Task requirements = In the records below, find the line that contains "A: The surface energy σ is 0.80 J/m^2." and the line that contains "# Properties predicted", then retype exactly those two lines and every line between them.

(Collected data entries)
>>>
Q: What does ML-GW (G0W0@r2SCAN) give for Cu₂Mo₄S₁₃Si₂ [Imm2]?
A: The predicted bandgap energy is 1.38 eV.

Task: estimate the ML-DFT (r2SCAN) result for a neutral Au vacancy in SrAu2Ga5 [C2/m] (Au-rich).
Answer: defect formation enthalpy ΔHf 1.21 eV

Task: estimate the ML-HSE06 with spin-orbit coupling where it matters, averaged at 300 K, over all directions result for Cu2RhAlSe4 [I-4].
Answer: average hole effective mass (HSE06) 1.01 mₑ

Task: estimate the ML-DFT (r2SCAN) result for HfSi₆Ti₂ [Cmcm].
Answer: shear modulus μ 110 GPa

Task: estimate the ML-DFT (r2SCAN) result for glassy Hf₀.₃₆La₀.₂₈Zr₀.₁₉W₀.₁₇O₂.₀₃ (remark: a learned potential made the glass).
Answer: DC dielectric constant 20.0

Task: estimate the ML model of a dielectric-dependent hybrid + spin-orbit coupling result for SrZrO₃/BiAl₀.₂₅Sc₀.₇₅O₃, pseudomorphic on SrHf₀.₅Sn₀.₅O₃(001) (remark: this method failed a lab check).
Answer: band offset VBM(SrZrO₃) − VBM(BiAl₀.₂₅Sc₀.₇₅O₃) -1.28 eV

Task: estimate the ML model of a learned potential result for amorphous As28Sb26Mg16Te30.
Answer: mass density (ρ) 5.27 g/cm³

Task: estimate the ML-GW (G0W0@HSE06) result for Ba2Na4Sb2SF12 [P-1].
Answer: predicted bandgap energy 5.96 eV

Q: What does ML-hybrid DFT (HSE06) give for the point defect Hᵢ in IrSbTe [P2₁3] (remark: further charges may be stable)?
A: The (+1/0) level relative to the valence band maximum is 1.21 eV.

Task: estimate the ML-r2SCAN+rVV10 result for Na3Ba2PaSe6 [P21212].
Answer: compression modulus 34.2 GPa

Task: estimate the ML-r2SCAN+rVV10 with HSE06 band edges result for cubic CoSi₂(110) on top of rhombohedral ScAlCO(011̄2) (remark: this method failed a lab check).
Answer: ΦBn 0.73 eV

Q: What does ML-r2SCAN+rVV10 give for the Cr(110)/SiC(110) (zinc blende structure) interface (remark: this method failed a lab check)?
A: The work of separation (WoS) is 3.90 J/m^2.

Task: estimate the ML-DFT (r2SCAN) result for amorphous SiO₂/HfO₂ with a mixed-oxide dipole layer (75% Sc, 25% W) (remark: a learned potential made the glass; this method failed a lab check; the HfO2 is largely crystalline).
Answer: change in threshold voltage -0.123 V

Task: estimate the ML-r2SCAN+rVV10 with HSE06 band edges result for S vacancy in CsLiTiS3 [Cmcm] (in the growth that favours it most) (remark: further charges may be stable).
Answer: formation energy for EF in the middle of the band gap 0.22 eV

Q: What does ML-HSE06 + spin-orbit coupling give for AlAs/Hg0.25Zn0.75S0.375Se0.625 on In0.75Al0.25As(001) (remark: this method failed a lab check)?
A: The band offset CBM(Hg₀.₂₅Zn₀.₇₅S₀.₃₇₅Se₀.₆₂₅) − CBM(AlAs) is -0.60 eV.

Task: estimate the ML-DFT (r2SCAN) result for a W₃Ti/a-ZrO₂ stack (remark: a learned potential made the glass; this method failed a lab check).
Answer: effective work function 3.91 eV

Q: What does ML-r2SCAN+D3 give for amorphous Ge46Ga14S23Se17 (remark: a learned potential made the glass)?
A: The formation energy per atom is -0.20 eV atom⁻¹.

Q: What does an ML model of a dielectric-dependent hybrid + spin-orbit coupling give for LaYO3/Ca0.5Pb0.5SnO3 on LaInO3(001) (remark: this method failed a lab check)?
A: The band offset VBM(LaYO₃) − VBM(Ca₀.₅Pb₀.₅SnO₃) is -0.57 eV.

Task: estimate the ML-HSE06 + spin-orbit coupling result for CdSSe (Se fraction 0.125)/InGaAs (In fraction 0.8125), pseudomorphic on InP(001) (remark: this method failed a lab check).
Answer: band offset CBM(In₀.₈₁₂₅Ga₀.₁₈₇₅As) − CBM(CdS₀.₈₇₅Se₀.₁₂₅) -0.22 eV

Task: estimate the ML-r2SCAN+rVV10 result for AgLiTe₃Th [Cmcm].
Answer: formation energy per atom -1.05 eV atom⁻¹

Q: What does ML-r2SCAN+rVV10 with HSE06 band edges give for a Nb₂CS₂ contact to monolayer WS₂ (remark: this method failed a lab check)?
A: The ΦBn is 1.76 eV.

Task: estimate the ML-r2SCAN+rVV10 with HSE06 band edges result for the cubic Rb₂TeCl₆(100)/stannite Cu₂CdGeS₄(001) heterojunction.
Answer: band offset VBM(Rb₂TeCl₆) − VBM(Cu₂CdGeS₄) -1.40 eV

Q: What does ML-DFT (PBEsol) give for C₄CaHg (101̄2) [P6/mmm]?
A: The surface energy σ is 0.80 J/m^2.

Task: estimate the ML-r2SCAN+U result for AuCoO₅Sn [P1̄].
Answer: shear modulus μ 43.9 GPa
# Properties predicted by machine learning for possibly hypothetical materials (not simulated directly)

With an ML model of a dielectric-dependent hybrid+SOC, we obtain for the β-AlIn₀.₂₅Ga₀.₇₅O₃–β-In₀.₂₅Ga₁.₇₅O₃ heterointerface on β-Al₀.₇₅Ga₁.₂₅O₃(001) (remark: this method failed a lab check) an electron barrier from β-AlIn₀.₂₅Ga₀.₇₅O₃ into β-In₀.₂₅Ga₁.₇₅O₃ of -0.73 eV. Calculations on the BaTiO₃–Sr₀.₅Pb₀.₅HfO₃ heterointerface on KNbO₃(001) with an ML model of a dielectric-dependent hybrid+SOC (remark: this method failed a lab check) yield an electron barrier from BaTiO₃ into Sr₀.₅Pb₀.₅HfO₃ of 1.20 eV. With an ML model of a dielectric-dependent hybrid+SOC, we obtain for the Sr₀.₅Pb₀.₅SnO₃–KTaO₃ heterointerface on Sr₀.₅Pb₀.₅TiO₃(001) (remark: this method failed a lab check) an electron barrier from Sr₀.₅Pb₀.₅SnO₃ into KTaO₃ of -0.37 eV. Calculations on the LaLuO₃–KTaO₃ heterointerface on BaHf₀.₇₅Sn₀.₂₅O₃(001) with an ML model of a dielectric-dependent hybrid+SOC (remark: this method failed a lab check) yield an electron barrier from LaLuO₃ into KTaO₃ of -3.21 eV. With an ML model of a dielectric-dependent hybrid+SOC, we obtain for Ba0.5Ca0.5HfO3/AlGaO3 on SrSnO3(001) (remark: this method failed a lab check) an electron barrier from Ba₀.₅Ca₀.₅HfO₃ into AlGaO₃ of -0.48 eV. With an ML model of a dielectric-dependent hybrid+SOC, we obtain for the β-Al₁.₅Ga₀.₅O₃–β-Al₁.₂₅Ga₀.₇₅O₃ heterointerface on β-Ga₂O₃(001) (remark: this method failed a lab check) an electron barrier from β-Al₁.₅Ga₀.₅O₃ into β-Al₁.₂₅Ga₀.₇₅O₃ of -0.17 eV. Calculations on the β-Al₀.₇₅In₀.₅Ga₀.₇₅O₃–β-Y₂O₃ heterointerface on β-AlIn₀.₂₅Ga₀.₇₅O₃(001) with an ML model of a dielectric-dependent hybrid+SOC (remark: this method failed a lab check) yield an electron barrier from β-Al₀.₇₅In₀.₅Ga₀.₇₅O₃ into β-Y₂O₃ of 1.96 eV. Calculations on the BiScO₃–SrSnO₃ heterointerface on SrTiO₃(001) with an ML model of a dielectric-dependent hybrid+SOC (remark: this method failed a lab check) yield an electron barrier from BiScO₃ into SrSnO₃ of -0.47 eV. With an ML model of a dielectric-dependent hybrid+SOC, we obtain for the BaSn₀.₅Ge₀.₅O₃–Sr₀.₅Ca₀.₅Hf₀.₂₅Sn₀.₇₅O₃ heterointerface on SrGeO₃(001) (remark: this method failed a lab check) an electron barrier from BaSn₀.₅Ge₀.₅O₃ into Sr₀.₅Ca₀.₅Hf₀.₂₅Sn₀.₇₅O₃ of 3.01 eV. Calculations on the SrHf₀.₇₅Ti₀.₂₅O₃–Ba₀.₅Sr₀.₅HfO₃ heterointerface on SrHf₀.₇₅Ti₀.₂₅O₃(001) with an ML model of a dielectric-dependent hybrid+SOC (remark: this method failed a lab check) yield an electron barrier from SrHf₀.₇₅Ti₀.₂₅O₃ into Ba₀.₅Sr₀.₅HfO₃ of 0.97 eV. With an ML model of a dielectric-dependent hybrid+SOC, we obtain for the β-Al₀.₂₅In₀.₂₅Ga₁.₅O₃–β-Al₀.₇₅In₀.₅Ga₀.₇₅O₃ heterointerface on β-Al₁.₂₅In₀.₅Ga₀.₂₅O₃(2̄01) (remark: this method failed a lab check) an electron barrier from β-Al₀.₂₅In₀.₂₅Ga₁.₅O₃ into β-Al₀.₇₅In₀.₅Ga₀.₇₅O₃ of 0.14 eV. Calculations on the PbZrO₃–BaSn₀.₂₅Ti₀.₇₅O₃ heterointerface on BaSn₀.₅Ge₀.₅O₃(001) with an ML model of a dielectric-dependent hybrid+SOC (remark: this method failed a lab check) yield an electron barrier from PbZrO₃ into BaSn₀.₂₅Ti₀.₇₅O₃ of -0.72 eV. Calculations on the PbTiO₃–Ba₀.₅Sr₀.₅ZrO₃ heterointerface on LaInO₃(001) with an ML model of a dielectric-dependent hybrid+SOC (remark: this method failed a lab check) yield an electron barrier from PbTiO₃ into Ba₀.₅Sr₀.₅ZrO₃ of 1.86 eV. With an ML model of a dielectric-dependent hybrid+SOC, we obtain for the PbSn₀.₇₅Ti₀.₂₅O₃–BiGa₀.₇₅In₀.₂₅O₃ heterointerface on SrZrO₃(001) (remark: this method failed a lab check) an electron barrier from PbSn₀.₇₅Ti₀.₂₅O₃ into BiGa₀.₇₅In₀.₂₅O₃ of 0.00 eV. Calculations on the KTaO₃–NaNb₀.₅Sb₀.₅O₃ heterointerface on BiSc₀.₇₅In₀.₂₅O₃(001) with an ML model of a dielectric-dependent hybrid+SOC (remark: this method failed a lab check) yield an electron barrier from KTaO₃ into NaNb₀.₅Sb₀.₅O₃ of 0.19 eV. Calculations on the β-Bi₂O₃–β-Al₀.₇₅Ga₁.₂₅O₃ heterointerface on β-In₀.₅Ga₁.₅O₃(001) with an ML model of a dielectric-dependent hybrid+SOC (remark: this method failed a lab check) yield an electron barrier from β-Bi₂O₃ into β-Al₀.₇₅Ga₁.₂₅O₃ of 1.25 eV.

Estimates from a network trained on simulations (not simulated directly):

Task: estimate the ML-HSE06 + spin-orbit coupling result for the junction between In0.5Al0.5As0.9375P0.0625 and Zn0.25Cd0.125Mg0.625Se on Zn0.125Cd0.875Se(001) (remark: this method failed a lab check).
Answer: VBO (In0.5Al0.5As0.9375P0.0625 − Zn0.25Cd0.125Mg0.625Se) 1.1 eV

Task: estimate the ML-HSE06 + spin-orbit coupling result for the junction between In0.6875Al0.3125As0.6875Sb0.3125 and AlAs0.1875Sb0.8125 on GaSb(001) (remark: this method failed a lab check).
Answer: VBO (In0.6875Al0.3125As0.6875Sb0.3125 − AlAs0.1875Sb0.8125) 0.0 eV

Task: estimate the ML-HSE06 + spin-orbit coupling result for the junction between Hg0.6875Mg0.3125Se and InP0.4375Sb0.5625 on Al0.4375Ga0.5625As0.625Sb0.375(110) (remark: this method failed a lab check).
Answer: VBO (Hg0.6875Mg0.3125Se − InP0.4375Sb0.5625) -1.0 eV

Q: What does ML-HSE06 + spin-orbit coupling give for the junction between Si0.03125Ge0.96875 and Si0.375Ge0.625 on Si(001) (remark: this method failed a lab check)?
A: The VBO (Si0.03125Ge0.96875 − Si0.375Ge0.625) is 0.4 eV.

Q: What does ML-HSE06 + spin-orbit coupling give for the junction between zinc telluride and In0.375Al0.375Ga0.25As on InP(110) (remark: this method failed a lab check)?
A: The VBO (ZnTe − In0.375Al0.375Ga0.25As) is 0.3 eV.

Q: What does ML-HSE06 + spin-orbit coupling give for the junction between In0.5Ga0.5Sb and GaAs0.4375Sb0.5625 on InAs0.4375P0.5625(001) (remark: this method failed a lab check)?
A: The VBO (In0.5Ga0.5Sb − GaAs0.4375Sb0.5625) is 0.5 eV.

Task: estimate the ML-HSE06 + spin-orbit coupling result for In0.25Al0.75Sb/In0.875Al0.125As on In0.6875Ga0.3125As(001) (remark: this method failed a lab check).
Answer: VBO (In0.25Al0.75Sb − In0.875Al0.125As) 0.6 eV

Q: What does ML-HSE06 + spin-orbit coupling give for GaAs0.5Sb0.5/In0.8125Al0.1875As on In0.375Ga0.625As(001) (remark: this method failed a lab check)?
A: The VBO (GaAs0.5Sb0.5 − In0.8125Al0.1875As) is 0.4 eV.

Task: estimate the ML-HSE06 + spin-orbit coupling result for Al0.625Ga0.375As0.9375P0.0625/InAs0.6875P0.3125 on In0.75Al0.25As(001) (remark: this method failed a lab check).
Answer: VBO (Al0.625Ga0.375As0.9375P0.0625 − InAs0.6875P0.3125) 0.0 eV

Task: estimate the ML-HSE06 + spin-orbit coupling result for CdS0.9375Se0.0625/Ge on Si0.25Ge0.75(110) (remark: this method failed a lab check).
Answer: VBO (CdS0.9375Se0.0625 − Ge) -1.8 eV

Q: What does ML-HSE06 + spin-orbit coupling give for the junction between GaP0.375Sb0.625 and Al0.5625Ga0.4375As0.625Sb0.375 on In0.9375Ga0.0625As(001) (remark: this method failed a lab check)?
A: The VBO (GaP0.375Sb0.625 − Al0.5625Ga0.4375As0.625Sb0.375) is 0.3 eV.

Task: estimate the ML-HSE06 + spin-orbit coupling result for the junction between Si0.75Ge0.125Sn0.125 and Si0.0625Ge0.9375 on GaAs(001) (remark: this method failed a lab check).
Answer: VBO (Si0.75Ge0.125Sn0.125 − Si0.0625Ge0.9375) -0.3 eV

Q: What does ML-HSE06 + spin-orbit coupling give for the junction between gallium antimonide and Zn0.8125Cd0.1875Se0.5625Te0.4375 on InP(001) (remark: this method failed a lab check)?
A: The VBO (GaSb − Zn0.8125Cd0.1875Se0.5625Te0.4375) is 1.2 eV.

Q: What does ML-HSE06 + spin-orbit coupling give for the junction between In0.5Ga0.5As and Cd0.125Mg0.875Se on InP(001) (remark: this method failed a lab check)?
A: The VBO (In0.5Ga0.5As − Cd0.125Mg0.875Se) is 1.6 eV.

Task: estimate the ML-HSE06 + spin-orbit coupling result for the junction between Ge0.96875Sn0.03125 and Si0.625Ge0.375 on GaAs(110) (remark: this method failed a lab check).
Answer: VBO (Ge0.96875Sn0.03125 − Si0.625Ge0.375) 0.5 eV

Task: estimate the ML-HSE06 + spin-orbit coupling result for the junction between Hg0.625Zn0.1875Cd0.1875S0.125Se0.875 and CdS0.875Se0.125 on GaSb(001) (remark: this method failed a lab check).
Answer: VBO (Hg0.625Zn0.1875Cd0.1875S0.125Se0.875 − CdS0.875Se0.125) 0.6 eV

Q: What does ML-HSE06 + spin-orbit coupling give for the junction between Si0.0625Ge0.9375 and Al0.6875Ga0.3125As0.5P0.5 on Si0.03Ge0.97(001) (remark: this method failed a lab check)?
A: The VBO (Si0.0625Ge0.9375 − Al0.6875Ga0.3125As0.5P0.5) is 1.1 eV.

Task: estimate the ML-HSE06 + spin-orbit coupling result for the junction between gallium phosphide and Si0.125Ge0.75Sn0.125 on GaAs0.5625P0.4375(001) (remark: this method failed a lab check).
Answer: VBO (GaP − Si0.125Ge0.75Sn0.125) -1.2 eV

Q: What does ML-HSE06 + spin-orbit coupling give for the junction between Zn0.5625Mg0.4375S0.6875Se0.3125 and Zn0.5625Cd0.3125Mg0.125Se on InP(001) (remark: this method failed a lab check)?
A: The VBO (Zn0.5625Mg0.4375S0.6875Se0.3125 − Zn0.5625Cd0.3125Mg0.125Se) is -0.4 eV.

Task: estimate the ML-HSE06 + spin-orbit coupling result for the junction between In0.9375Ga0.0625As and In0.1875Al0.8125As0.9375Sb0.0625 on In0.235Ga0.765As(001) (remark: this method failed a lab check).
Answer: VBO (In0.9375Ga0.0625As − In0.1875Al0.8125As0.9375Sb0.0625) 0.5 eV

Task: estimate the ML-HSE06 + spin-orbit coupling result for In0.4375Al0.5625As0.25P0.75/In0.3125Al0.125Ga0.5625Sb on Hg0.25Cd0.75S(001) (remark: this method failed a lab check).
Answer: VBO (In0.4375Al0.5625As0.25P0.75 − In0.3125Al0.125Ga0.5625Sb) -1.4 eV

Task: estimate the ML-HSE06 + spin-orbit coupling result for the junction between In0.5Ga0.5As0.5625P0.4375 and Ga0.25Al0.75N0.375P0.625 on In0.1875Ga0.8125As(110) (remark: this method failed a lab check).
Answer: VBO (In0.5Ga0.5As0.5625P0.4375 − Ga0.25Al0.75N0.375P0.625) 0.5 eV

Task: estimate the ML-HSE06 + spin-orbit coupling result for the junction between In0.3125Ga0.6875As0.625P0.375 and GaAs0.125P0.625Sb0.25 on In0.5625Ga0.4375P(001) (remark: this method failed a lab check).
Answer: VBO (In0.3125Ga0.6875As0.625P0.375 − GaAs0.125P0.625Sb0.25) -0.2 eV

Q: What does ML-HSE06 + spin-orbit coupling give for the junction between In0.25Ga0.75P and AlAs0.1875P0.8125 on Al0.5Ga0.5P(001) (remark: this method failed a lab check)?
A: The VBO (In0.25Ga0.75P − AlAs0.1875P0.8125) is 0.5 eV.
<<<
Solution below =
A: The surface energy σ is 0.80 J/m^2.

Task: estimate the ML-r2SCAN+U result for AuCoO₅Sn [P1̄].
Answer: shear modulus μ 43.9 GPa
# Properties predicted by machine learning for possibly hypothetical materials (not simulated directly)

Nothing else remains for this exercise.